#### [Exercise directions]
Print, from the listing below, the lines starting at the line containing "According to ML-DFT (r2SCAN), ordered" and ending at the line containing "of 33 μΩ cm.", exactly as they stand, and print nothing else.

◇ ◇ ◇ ◇ ◇

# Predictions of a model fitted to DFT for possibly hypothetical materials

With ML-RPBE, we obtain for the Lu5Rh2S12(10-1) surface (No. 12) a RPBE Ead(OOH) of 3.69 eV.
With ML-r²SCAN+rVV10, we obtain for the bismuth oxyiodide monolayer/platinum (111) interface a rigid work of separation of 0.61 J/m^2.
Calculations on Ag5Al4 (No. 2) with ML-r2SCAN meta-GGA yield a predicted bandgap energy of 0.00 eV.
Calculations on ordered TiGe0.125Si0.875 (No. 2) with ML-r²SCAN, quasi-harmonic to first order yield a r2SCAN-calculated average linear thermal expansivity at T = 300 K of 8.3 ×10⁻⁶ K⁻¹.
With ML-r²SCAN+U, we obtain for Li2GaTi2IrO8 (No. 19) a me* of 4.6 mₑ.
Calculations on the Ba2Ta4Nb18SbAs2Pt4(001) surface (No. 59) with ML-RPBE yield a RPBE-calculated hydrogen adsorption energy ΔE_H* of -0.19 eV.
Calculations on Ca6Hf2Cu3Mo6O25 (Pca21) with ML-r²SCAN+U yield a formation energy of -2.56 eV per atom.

◇ ◇ ◇ ◇ ◇

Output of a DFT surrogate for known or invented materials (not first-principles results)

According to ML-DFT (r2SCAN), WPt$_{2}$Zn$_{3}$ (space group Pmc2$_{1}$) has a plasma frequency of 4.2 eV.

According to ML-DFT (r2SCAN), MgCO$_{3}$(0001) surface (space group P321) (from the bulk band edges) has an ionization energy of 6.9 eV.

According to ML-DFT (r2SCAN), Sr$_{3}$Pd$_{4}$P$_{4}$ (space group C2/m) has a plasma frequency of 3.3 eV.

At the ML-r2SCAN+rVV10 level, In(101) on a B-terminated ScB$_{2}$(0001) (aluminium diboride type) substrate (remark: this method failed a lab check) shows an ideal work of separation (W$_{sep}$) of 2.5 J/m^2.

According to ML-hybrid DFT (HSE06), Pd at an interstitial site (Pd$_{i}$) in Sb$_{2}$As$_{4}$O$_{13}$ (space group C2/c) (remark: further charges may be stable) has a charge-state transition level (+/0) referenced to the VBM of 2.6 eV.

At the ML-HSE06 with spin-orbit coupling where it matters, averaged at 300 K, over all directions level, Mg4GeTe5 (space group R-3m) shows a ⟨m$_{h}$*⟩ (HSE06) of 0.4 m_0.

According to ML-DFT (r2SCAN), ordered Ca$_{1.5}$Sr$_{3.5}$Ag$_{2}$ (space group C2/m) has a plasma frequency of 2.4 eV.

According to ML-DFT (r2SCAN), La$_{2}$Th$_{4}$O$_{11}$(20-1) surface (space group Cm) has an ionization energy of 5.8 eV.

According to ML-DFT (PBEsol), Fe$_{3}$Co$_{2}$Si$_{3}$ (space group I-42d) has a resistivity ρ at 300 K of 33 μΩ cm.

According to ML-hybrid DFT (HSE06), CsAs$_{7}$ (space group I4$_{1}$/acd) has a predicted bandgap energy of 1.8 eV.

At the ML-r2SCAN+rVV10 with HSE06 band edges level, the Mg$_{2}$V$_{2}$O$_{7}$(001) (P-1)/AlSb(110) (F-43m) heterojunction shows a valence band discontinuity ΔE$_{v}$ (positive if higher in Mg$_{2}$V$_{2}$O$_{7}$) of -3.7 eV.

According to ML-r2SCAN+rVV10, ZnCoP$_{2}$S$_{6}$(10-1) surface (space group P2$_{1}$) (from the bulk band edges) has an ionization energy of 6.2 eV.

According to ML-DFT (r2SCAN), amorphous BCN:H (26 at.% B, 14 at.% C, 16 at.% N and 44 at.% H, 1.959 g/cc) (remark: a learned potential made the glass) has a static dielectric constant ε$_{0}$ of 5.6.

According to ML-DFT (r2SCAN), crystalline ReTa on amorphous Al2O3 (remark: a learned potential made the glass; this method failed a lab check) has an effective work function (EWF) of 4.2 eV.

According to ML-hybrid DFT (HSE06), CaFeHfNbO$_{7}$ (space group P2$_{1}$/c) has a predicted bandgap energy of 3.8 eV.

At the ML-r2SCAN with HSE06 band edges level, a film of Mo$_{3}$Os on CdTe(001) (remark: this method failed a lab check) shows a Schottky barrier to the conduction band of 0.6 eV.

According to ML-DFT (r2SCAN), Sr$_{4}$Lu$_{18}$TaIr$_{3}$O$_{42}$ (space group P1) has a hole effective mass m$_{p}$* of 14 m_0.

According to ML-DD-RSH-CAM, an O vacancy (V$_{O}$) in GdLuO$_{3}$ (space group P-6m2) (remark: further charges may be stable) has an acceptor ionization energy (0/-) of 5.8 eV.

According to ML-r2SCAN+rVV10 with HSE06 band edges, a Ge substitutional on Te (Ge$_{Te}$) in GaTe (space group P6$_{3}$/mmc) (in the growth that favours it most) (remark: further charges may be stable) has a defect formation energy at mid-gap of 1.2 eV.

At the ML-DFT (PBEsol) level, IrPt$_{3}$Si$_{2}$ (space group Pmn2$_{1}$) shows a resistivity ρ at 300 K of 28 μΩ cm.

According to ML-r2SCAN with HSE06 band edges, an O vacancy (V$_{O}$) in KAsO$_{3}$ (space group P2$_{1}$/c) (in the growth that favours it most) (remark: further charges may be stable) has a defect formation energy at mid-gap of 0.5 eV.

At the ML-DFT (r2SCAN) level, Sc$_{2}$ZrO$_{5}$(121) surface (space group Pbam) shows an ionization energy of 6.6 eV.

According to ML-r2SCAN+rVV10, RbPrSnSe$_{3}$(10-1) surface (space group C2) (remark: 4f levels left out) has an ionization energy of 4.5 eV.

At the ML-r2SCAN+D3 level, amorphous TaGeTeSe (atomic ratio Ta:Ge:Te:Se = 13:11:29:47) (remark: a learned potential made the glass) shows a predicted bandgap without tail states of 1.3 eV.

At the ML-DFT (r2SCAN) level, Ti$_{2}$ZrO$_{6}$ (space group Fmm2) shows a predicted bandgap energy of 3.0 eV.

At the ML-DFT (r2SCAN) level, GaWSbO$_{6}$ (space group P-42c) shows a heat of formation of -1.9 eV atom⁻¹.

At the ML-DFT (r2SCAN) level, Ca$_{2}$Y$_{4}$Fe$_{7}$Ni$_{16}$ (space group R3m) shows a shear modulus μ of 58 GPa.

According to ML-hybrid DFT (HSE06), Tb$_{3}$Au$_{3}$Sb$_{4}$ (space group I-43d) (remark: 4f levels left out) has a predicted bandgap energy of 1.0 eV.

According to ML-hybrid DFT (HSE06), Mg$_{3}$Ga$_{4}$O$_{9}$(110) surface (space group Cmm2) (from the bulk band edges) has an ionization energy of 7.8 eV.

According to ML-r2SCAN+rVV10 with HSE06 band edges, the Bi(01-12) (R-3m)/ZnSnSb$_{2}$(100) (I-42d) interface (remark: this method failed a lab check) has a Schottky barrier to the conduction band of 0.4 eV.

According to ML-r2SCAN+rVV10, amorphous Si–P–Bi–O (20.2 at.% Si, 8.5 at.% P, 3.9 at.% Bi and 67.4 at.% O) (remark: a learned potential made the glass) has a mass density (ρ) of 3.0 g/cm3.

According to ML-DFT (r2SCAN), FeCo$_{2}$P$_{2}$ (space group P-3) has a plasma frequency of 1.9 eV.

◇ ◇ ◇ ◇ ◇

#### [The answer]
According to ML-DFT (r2SCAN), ordered Ca$_{1.5}$Sr$_{3.5}$Ag$_{2}$ (space group C2/m) has a plasma frequency of 2.4 eV.

According to ML-DFT (r2SCAN), La$_{2}$Th$_{4}$O$_{11}$(20-1) surface (space group Cm) has an ionization energy of 5.8 eV.

According to ML-DFT (PBEsol), Fe$_{3}$Co$_{2}$Si$_{3}$ (space group I-42d) has a resistivity ρ at 300 K of 33 μΩ cm.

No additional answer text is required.